• _Work to be completed_: For every line below, set down an identical copy.

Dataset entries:
☆ ☆ ☆
monoclinic GaTaO4 (gallium tantalate) (#13), W dopant on a Ta site / ML-DD-RSH-CAM (remark: further charges may be stable) / (+/0) CTL above the VBM: 4.2 eV
VSi2/O-terminated diamond(100) / ML-r2SCAN with HSE06 band edges (remark: this method failed a lab check) / n-type SBH: 3.1 eV
NaF(001) (rock salt type) with a Ta(110) overlayer / ML-r2SCAN+rVV10 with HSE06 band edges / n-type SBH: 2.3 eV
melt-quenched amorphous (Ta2O5)0.537(SiO2)0.347(Bi2O3)0.116 / ML-r2SCAN with HSE06's shift (remark: a learned potential made the glass; this method failed a lab check) / estimated optical gap E_opt from Tauc extrapolation: 4.6 eV
melt-quenched amorphous (HfO2)0.597(PbO)0.356(Al2O3)0.047 / ML-r2SCAN+rVV10 (remark: a learned potential made the glass) / material density: 8.6 g/cm³
a-Ni39Y33Al22Ta6 (at.%) / ML-r2SCAN (remark: a learned potential made the glass; the modulus is about 15% above a fully relaxed glass's) / Young's modulus E: 74 GPa
Ca4O(AsO4)2 (P21), (001) surface, from the bulk band edges / ML-r2SCAN / E_vac − E_VBM: 5.7 eV
GaRu/amorphous SiO2 interface / ML-r2SCAN (remark: a learned potential made the glass) / work of separation with slabs frozen at the interface geometry: 0.2 J m⁻²
monoclinic Rb2Nb3F9 (#12), (11-1) face, from the bulk band edges / ML-r2SCAN / E_vac − E_VBM: 3.9 eV
trigonal Cs3Cr2Br3Cl6 (#164) / ML-HSE06 / estimated band gap: 3.4 eV
tetragonal Sr2YScSe5 (#75) / ML-r2SCAN / directionally averaged lattice thermal conductivity κl at 300 K for a monoisotopic composition (Peierls–Boltzmann equation, r2SCAN): 1.6 W/m-K
TiBi4Te2Pt2 (P-3m1), Te migration by the interstitial mechanism, path: the easiest / ML-r2SCAN on a learned potential's paths / migration barrier Em: 0.4 eV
☆ ☆ ☆
• _Your response_:
monoclinic GaTaO4 (gallium tantalate) (#13), W dopant on a Ta site / ML-DD-RSH-CAM (remark: further charges may be stable) / (+/0) CTL above the VBM: 4.2 eV
VSi2/O-terminated diamond(100) / ML-r2SCAN with HSE06 band edges (remark: this method failed a lab check) / n-type SBH: 3.1 eV
NaF(001) (rock salt type) with a Ta(110) overlayer / ML-r2SCAN+rVV10 with HSE06 band edges / n-type SBH: 2.3 eV
melt-quenched amorphous (Ta2O5)0.537(SiO2)0.347(Bi2O3)0.116 / ML-r2SCAN with HSE06's shift (remark: a learned potential made the glass; this method failed a lab check) / estimated optical gap E_opt from Tauc extrapolation: 4.6 eV
melt-quenched amorphous (HfO2)0.597(PbO)0.356(Al2O3)0.047 / ML-r2SCAN+rVV10 (remark: a learned potential made the glass) / material density: 8.6 g/cm³
a-Ni39Y33Al22Ta6 (at.%) / ML-r2SCAN (remark: a learned potential made the glass; the modulus is about 15% above a fully relaxed glass's) / Young's modulus E: 74 GPa
Ca4O(AsO4)2 (P21), (001) surface, from the bulk band edges / ML-r2SCAN / E_vac − E_VBM: 5.7 eV
GaRu/amorphous SiO2 interface / ML-r2SCAN (remark: a learned potential made the glass) / work of separation with slabs frozen at the interface geometry: 0.2 J m⁻²
monoclinic Rb2Nb3F9 (#12), (11-1) face, from the bulk band edges / ML-r2SCAN / E_vac − E_VBM: 3.9 eV
trigonal Cs3Cr2Br3Cl6 (#164) / ML-HSE06 / estimated band gap: 3.4 eV
tetragonal Sr2YScSe5 (#75) / ML-r2SCAN / directionally averaged lattice thermal conductivity κl at 300 K for a monoisotopic composition (Peierls–Boltzmann equation, r2SCAN): 1.6 W/m-K
TiBi4Te2Pt2 (P-3m1), Te migration by the interstitial mechanism, path: the easiest / ML-r2SCAN on a learned potential's paths / migration barrier Em: 0.4 eV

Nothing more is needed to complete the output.